Show each line of the records in which the word "orbit" occurs.

Data entries>

___

{"compound": "Ag3PdGaO4", "space_group": "P4/nmm, no. 129", "method": "ML-DFT-HSE06", "estimated band-gap energy [eV]": 1.10}
{"compound": "Na4In3BiSe8", "space_group": "R-3m, no. 166", "method": "ML-DFT-HSE06", "estimated band-gap energy [eV]": 1.48}
{"compound": "P2S3", "space_group": "I2_13, no. 199", "method": "ML-DFT-HSE06", "estimated band-gap energy [eV]": 3.40}
{"compound": "MnNb3Se6", "space_group": "P6_322, no. 182", "method": "ML-DFT-HSE06", "estimated band-gap energy [eV]": 0.00}
{"compound": "Cs4MgZn3Co4Br24", "space_group": "Imma, no. 74", "method": "ML-DFT-HSE06", "estimated band-gap energy [eV]": 1.26}
{"compound": "Mg6CaZr(BO3)6", "space_group": "Pmn2_1, no. 31", "method": "ML-DFT-HSE06", "estimated band-gap energy [eV]": 6.35}
{"compound": "HgInF5", "space_group": "I4/mmm", "method": "ML-DFT-HSE06", "estimated band-gap energy [eV]": 3.86}
{"compound": "Zr2AlInSi2", "space_group": "P4mm, no. 99", "method": "ML-DFT-HSE06", "estimated band-gap energy [eV]": 0.00}
{"compound": "LaTiO3", "space_group": "Pnma", "method": "ML-DFT-HSE06", "estimated band-gap energy [eV]": 1.80}
{"compound": "Ga2SbAs", "space_group": "P-4m2, no. 115", "method": "ML-DFT-HSE06", "estimated band-gap energy [eV]": 0.57}
{"compound": "K2LaSbTe4", "space_group": "P2/m, no. 10", "method": "ML-DFT-HSE06", "estimated band-gap energy [eV]": 1.76}
{"compound": "CuThNTe", "space_group": "P-3m1, no. 164", "method": "ML-DD-r2SCANH with spin-orbit coupling", "estimated band-gap energy [eV]": 1.08}
{"compound": "La6BiSn3As2", "space_group": "C2/m, no. 12", "method": "ML-DFT-HSE06", "estimated band-gap energy [eV]": 0.00}
{"compound": "Mn2Al3Si3O13", "space_group": "P2_1/m, no. 11", "method": "ML-DFT-HSE06", "estimated band-gap energy [eV]": 2.35}
{"compound": "HfNF", "space_group": "Pmmn, no. 59", "method": "ML-GW (G0W0@r2SCAN)", "estimated band-gap energy [eV]": 3.93}
{"compound": "Mg2CaTe3", "space_group": "Cc, no. 9", "method": "ML-DFT-HSE06", "estimated band-gap energy [eV]": 3.32}
{"compound": "Al2GaCuBS6", "space_group": "C2", "method": "an ML model of an optimally tuned hybrid with spin-orbit coupling", "estimated band-gap energy [eV]": 3.09}
{"compound": "SrAgAs", "space_group": "I4_1/a, no. 88", "method": "ML-GW (G0W0@r2SCAN)", "estimated band-gap energy [eV]": 0.71}
{"compound": "Ag2Si2O5", "space_group": "Pbcm", "method": "ML-GW (G0W0@r2SCAN)", "estimated band-gap energy [eV]": 3.87}
{"compound": "Mg3TaO5", "space_group": "P2/c", "method": "ML-GW (G0W0@r2SCAN)", "estimated band-gap energy [eV]": 1.94}
{"compound": "Ti5Si21Sn14C40", "space_group": "F-43m, no. 216", "method": "an ML model of an optimally tuned hybrid", "estimated band-gap energy [eV]": 1.60}
{"compound": "La2MgAlSe5", "space_group": "Cmc2_1, no. 36", "method": "ML-DFT-HSE06", "estimated band-gap energy [eV]": 0.00}
{"compound": "Ba9La2S12", "space_group": "P312, no. 149", "method": "ML-DFT-HSE06", "estimated band-gap energy [eV]": 3.20}
{"compound": "BaSrGd2O4F2", "space_group": "Pnma, no. 62", "method": "ML-DFT-HSE06", "estimated band-gap energy [eV]": 5.36}
{"compound": "SrZr2Te4", "space_group": "Cmcm, no. 63", "method": "ML-DFT-HSE06", "estimated band-gap energy [eV]": 0.00}
{"compound": "YBiHgO4", "space_group": "P6_3/mmc, no. 194", "method": "ML-DFT-HSE06", "estimated band-gap energy [eV]": 2.66}
{"compound": "Pb(PF6)F", "space_group": "P-1", "method": "ML-DFT-HSE06", "estimated band-gap energy [eV]": 7.32}
{"compound": "Sr2InRhO6", "space_group": "Fm-3m", "method": "ML-DFT-HSE06", "estimated band-gap energy [eV]": 0.75}
{"compound": "NaAg2Br3", "space_group": "Pmmn", "method": "ML-DFT-HSE06", "estimated band-gap energy [eV]": 2.83}
{"compound": "VInSeO", "space_group": "Pnnm, no. 58", "method": "ML-DFT-HSE06", "estimated band-gap energy [eV]": 0.00}
{"compound": "Sr2CdO2I2", "space_group": "C222_1, no. 20", "method": "ML-DFT-HSE06", "estimated band-gap energy [eV]": 3.89}
{"compound": "RbIn2AgSe4", "space_group": "P2/m, no. 10", "method": "ML-DFT-HSE06", "estimated band-gap energy [eV]": 0.64}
ML-DFT-HSE06 gives a Cl substitutional on Se in monoclinic Sn2P2Se6 (#14) (remark: further charges may be stable) a (0/1-) defect level above the top of the valence band of 1.01 eV.
ML-r2SCAN+rVV10 with HSE06 band edges gives Sr on Al's site in SrAl2O4 (P21/c) (remark: further charges may be stable) a (0/1-) defect level above the top of the valence band of 2.06 eV.
ML-DD-RSH-CAM predicts that antisite Cu on the Mn sublattice in tetragonal CuMn2GaSe4 (#121) (remark: further charges may be stable) has a (0/1-) defect level above the top of the valence band of 1.42 eV.
ML-r2SCAN with HSE06 band edges predicts that an Al substitutional on Mg in rhombohedral Sr3MgPtO6 (#167) (remark: further charges may be stable) has a (0/1-) defect level above the top of the valence band of 3.08 eV.
ML-DFT-HSE06 gives a C substitutional on N in hexagonal Zn2MoSiN4 (#194) (remark: further charges may be stable) a (0/1-) defect level above the top of the valence band of 0.10 eV.
ML-r2SCAN+rVV10 with HSE06 band edges gives a vacancy on the K sublattice in trigonal K2Pt(SH)6 (#147) (remark: further charges may be stable) a (0/1-) defect level above the top of the valence band of 0.93 eV.
ML-r2SCAN with HSE06 band edges predicts that a vacancy on the O sublattice in triclinic LuWO4Cl (#2) (remark: further charges may be stable) has a (0/1-) defect level above the top of the valence band of 4.45 eV.
ML-DFT-HSE06 predicts that a Hf substitutional on Ti in monoclinic TiO2 (#14) (remark: further charges may be stable) has a (0/1-) defect level above the top of the valence band of 3.89 eV.
ML-r2SCAN with HSE06 band edges predicts that Zr on Si's site in Cu2CdSiTe2S2 (Fmm2) (remark: further charges may be stable) has a (0/1-) defect level above the top of the valence band of 1.17 eV.
ML-r2SCAN+rVV10 with HSE06 band edges gives Co on Sc's site in ScOCl (Pmmn) (remark: further charges may be stable) a (0/1-) defect level above the top of the valence band of 2.31 eV.
ML-DFT-HSE06 gives N vacancy in Ga17O21N3 (P1) (remark: further charges may be stable) a (0/1-) defect level above the top of the valence band of 3.82 eV.
ML-r2SCAN with HSE06 band edges gives interstitial B in BOF (R-3m) (remark: further charges may be stable) a (0/1-) defect level above the top of the valence band of 6.43 eV.
ML-r2SCAN with HSE06 band edges gives antisite Sc on the S sublattice in monoclinic NaScS2 (#15) (remark: further charges may be stable) a (0/1-) defect level above the top of the valence band of 2.54 eV.
ML-r2SCAN+rVV10 with HSE06 band edges predicts that interstitial P in tetragonal Sr4P2O (#139) (remark: further charges may be stable) has a (0/1-) defect level above the top of the valence band of 0.98 eV.
ML-DFT-HSE06 gives antisite Cu on the Ge sublattice in trigonal BaCu2GeS4 (#152) (remark: further charges may be stable) a (0/1-) defect level above the top of the valence band of 0.57 eV.
ML-r2SCAN with HSE06 band edges predicts that a vanadium substitutional on Zr in triclinic ordered Hf0.875Zr0.125O2 (#1) (remark: further charges may be stable) has a (0/1-) defect level above the top of the valence band of 2.78 eV.
ML-DD-RSH-CAM gives Te vacancy in MnP2Te3 (C2) (remark: further charges may be stable) a (0/1-) defect level above the top of the valence band of 0.78 eV.
ML-r2SCAN+rVV10 with HSE06 band edges predicts that Nb on Mo's site in Cu2MoS4 (P-42m) (remark: further charges may be stable) has a (0/1-) defect level above the top of the valence band of 0.56 eV.
ML-r2SCAN with HSE06 band edges gives a Sn substitutional on As in monoclinic Mg2Si2As3P (#5) (remark: further charges may be stable) a (0/1-) defect level above the top of the valence band of 1.03 eV.
ML-r2SCAN with HSE06 band edges gives a Co substitutional on O in triclinic SrY2Si3O10 (#2) (remark: further charges may be stable) a (0/1-) defect level above the top of the valence band of 4.57 eV.
ML-DD-RSH-CAM gives a Li substitutional on Zn in cubic ordered Cd0.875Zn0.125S (#216) (remark: further charges may be stable) a (0/1-) defect level above the top of the valence band of 0.45 eV.
ML-r2SCAN with HSE06 band edges predicts that Al on Hf's site in Ca2HfO4 (Pbam) (remark: further charges may be stable) has a (0/1-) defect level above the top of the valence band of 1.25 eV.
ML-DFT-HSE06 gives a N substitutional on O in rhombohedral Na3Ag3W2O6F6 (#148) (remark: further charges may be stable) a (0/1-) defect level above the top of the valence band of 1.30 eV.
ML-r2SCAN with HSE06 band edges gives interstitial O in orthorhombic Zn2TiO4 (#62) (remark: further charges may be stable) a (0/1-) defect level above the top of the valence band of 2.62 eV.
# Learned estimates of DFT results for materials that may not exist (not simulated directly)

formula	theory	remark	result
interface of KNbO3 with SrTi0.75Ge0.25O3, strained to LaGaO3 (001)	an ML model of a dielectric-dependent hybrid+SOC	this method failed a lab check	valence band offset ΔEv (positive if lower in SrTi0.75Ge0.25O3) -0.18 eV
β-Al1.5In0.5O3/β-Ga2O3 on β-Ga2O3(010)	an ML model of a dielectric-dependent hybrid+SOC	this method failed a lab check	valence band offset ΔEv (positive if lower in β-Ga2O3) -0.23 eV
interface of β-(In0.25Ga0.75)2O3 with β-Al0.5In0.5GaO3, strained to β-Ga2O3 (010)	an ML model of a dielectric-dependent hybrid+SOC	this method failed a lab check	valence band offset ΔEv (positive if lower in β-Al0.5In0.5GaO3) -0.17 eV
interface of Ba0.5Pb0.5Hf0.25Sn0.75O3 with Sr0.5Pb0.5ZrO3, strained to Sr0.5Pb0.5Sn0.75Ti0.25O3 (001)	an ML model of a dielectric-dependent hybrid+SOC	this method failed a lab check	valence band offset ΔEv (positive if lower in Sr0.5Pb0.5ZrO3) -0.81 eV
CaZrO3/Ca0.5Pb0.5Sn0.5Ti0.5O3 on LaAl0.75Sc0.25O3(001)	an ML model of a dielectric-dependent hybrid+SOC	this method failed a lab check	valence band offset ΔEv (positive if lower in Ca0.5Pb0.5Sn0.5Ti0.5O3) -1.57 eV
interface of PbHfO3 with PbTi0.5Ge0.5O3, strained to GdScO3 (001)	an ML model of a dielectric-dependent hybrid+SOC	this method failed a lab check	valence band offset ΔEv (positive if lower in PbTi0.5Ge0.5O3) -0.05 eV
interface of β-AlIn0.5Ga0.5O3 with β-(Al0.375Ga0.625)2O3, strained to β-Al0.25In0.25Ga1.5O3 (010)	an ML model of a dielectric-dependent hybrid+SOC	this method failed a lab check	valence band offset ΔEv (positive if lower in β-Al0.75Ga1.25O3) -0.10 eV
interface of NaSbO3 with BaSnO3, strained to CaTiO3 (001)	an ML model of a dielectric-dependent hybrid+SOC	this method failed a lab check	valence band offset ΔEv (positive if lower in BaSnO3) -0.47 eV
interface of β-Al0.5In0.25Ga1.25O3 with β-AlIn0.25Ga0.75O3, strained to β-AlGaO3 (010)	an ML model of a dielectric-dependent hybrid+SOC	this method failed a lab check	valence band offset ΔEv (positive if lower in β-AlIn0.25Ga0.75O3) 0.21 eV
KNbO3/BiAlO3 on LaGaO3(001)	an ML model of a dielectric-dependent hybrid+SOC	this method failed a lab check	valence band offset ΔEv (positive if lower in BiAlO3) -0.56 eV
BaZrO3/K0.5Na0.5NbO3 on CaSnO3(001)	an ML model of a dielectric-dependent hybrid+SOC	this method failed a lab check	valence band offset ΔEv (positive if lower in K0.5Na0.5NbO3) -0.28 eV
interface of PbZr0.75Sn0.25O3 with KTa0.5Sb0.5O3, strained to KTaO3 (001)	an ML model of a dielectric-dependent hybrid+SOC	this method failed a lab check	valence band offset ΔEv (positive if lower in KTa0.5Sb0.5O3) 1.21 eV
interface of PbZr0.5Hf0.5O3 with KNbO3, strained to NdGaO3 (001)	an ML model of a dielectric-dependent hybrid+SOC	this method failed a lab check	valence band offset ΔEv (positive if lower in KNbO3) 1.05 eV
BaZrO3/SrSnO3 on PbZr0.25Sn0.75O3(001)	an ML model of a dielectric-dependent hybrid+SOC	this method failed a lab check	valence band offset ΔEv (positive if lower in SrSnO3) 0.21 eV
β-AlGaO3/β-In2O3 on β-Al0.25In0.25Ga1.5O3(010)	an ML model of a dielectric-dependent hybrid+SOC	this method failed a lab check	valence band offset ΔEv (positive if lower in β-In2O3) -0.21 eV
interface of K0.5Ag0.5Nb0.75Sb0.25O3 with SrZrO3, strained to K0.5Ag0.5Nb0.75Sb0.25O3 (001)	an ML model of a dielectric-dependent hybrid+SOC	this method failed a lab check	valence band offset ΔEv (positive if lower in SrZrO3) 0.52 eV
BiAl0.75Sc0.25O3/NaTa0.5Sb0.5O3 on LSAT(001)	an ML model of a dielectric-dependent hybrid+SOC	this method failed a lab check	valence band offset ΔEv (positive if lower in NaTa0.5Sb0.5O3) 1.43 eV
interface of β-(In0.125Ga0.875)2O3 with β-(Al0.625Ga0.375)2O3, strained to β-Ga2O3 (001)	an ML model of a dielectric-dependent hybrid+SOC	this method failed a lab check	valence band offset ΔEv (positive if lower in β-Al1.25Ga0.75O3) 0.19 eV
interface of Ba0.5Ca0.5ZrO3 with BaZrO3, strained to La0.5Bi0.5In0.5Y0.5O3 (001)	an ML model of a dielectric-dependent hybrid+SOC	this method failed a lab check	valence band offset ΔEv (positive if lower in BaZrO3) -0.11 eV
interface of β-(In0.25Ga0.75)2O3 with β-(Al0.375Ga0.625)2O3, strained to β-Ga2O3 (010)	an ML model of a dielectric-dependent hybrid+SOC	this method failed a lab check	valence band offset ΔEv (positive if lower in β-Al0.75Ga1.25O3) 0.01 eV
PbSnO3/KNbO3 on BaZr0.75Hf0.25O3(001)	an ML model of a dielectric-dependent hybrid+SOC	this method failed a lab check	valence band offset ΔEv (positive if lower in KNbO3) 0.13 eV
Ba0.5Pb0.5Hf0.25Ti0.75O3/Sr0.5Pb0.5SnO3 on CaZrO3(001)	an ML model of a dielectric-dependent hybrid+SOC	this method failed a lab check	valence band offset ΔEv (positive if lower in Sr0.5Pb0.5SnO3) 0.18 eV
interface of Sr0.5Ca0.5SnO3 with KTaO3, strained to PrScO3 (001)	an ML model of a dielectric-dependent hybrid+SOC	this method failed a lab check	valence band offset ΔEv (positive if lower in KTaO3) -0.55 eV
interface of β-AlIn0.5Ga0.5O3 with β-Al1.25In0.25Ga0.5O3, strained to β-Al0.25Ga1.75O3 (001)	an ML model of a dielectric-dependent hybrid+SOC	this method failed a lab check	valence band offset ΔEv (positive if lower in β-Al1.25In0.25Ga0.5O3) 0.29 eV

ML-r2SCAN shifted to the HSE06 gap gives LiCrSnS4 (space group Imma) a birefringence at 589 nm of 0.100.

ML-r2SCAN+rVV10 shifted to the HSE06 gap predicts that orthorhombic KCsNpSe<sub>3</sub> (space group Cmcm) has a birefringence at 589 nm of 0.55.

ML-r2SCAN shifted to the HSE06 gap gives trigonal CsAcFeH<sub>6</sub> (space group P3m1) a birefringence at 589 nm of 0.113.

ML-r2SCAN+rVV10 shifted to the HSE06 gap gives tetragonal ZnAs<sub>6</sub>H<sub>30</sub>C<sub>23</sub>Br<sub>2</sub>O<sub>5</sub> (space group P4<sub>2</sub>) a birefringence at 589 nm of 0.040.

ML-r2SCAN shifted to the HSE06 gap predicts that tetragonal FrInH<sub>4</sub> (space group I4<sub>1</sub>/amd) has a birefringence at 589 nm of 0.0075.

ML-r2SCAN+rVV10 shifted to the HSE06 gap gives hexagonal Cs<sub>5</sub>LiHfTiTe<sub>4</sub>Se<sub>3</sub> (space group P-6m2) a birefringence at 589 nm of 0.35.

ML-r2SCAN shifted to the HSE06 gap predicts that monoclinic tungsten sulfide selenide (space group Pm) has a birefringence at 589 nm of 1.38.

ML-r2SCAN+U+rVV10 shifted to the HSE06 gap predicts that triclinic C<sub>3</sub>H<sub>4</sub>CoN<sub>5</sub> (space group P-1) has a birefringence at 589 nm of 0.34.

ML-r2SCAN shifted to the HSE06 gap gives SrAg2SeF6 (space group P21/c) a birefringence at 589 nm of 0.078.

ML-r2SCAN shifted to the HSE06 gap predicts that Ca5Ta8Zn5O30 (space group P-3c1) has a birefringence at 589 nm of 0.081.

ML-r2SCAN shifted to the HSE06 gap+SOC gives TlBSe4 (space group C2/c) a birefringence at 589 nm of 0.76.

ML-r2SCAN+rVV10 shifted to the HSE06 gap gives trigonal Mg<sub>2</sub>CdS<sub>3</sub> (space group P-3m1) a birefringence at 589 nm of 0.0117.

ML-r2SCAN+rVV10 shifted to the HSE06 gap gives monoclinic C<sub>3</sub>H<sub>10</sub>Br<sub>3</sub>CdAl (space group P2<sub>1</sub>/c) a birefringence at 589 nm of 0.028.

ML-r2SCAN+U predicts that W4O7 (space group P-1) has a birefringence at 589 nm of 0.58.

ML-r2SCAN shifted to the HSE06 gap gives monoclinic LiSO<sub>2</sub>F (space group P2<sub>1</sub>/m) a birefringence at 589 nm of 0.27.

ML-r2SCAN shifted to the HSE06 gap gives trigonal BaCrRu<sub>2</sub>O<sub>8</sub> (space group P-3) a birefringence at 589 nm of 0.38.

ML-r2SCAN shifted to the HSE06 gap predicts that rhombohedral Ba<sub>7</sub>HgIr<sub>2</sub>O<sub>12</sub> (space group R32) has a birefringence at 589 nm of 0.55.

ML-r2SCAN+rVV10 shifted to the HSE06 gap gives triclinic Cs<sub>2</sub>As<sub>2</sub>Se<sub>3</sub>S (space group P-1) a birefringence at 589 nm of 0.42.

ML-r2SCAN+rVV10 shifted to the HSE06 gap predicts that orthorhombic K<sub>2</sub>NaTlP<sub>2</sub> (space group Ibam) has a birefringence at 589 nm of 0.63.

ML-r2SCAN+rVV10 shifted to the HSE06 gap predicts that monoclinic KNaPu<sub>2</sub>Br<sub>8</sub> (space group P2/m) has a birefringence at 589 nm of 0.067.

ML-r2SCAN shifted to the HSE06 gap predicts that ZrNbN3 (space group R3m) has a birefringence at 589 nm of 0.46.

ML-r2SCAN+U shifted to the HSE06 gap gives ZnRbN3 (space group P-1) a birefringence at 589 nm of 1.30.

ML-r2SCAN+U shifted to the HSE06 gap predicts that monoclinic BiMnO(PO<sub>4</sub>) (space group Pc) has a birefringence at 589 nm of 0.046.

ML-r2SCAN+rVV10 shifted to the HSE06 gap gives orthorhombic LiGe<sub>3</sub>N<sub>4</sub> (space group Aea2) a birefringence at 589 nm of 0.063.

ML-r2SCAN shifted to the HSE06 gap gives K2CaThF8 (space group I-4m2) a birefringence at 589 nm of 0.0036.

ML-r2SCAN shifted to the HSE06 gap gives monoclinic Fr<sub>4</sub>K<sub>3</sub>Rb<sub>2</sub>Y<sub>3</sub>F<sub>18</sub> (space group Cc) a birefringence at 589 nm of 0.0032.

ML-r2SCAN shifted to the HSE06 gap+SOC predicts that tetragonal ZnInAlS<sub>4</sub> (space group I-4) has a birefringence at 589 nm of 0.0178.

ML-r2SCAN shifted to the HSE06 gap predicts that trigonal BaNbVO<sub>6</sub> (space group P3) has a birefringence at 589 nm of 0.227.

ML-r2SCAN shifted to the HSE06 gap gives Ba7TiN6 (space group Pbcn) a birefringence at 589 nm of 0.085.

ML-r2SCAN shifted to the HSE06 gap gives SrGaON (space group Pca21) a birefringence at 589 nm of 0.075.

ML-r2SCAN shifted to the HSE06 gap predicts that monoclinic PbSi<sub>4</sub>O<sub>9</sub> (space group C2) has a birefringence at 589 nm of 0.036.

ML-r2SCAN+rVV10 shifted to the HSE06 gap gives triclinic C<sub>21</sub>H<sub>15</sub>NO<sub>3</sub> (space group P-1) a birefringence at 589 nm of 0.59.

___

Your solution>
{"compound": "CuThNTe", "space_group": "P-3m1, no. 164", "method": "ML-DD-r2SCANH with spin-orbit coupling", "estimated band-gap energy [eV]": 1.08}
{"compound": "Al2GaCuBS6", "space_group": "C2", "method": "an ML model of an optimally tuned hybrid with spin-orbit coupling", "estimated band-gap energy [eV]": 3.09}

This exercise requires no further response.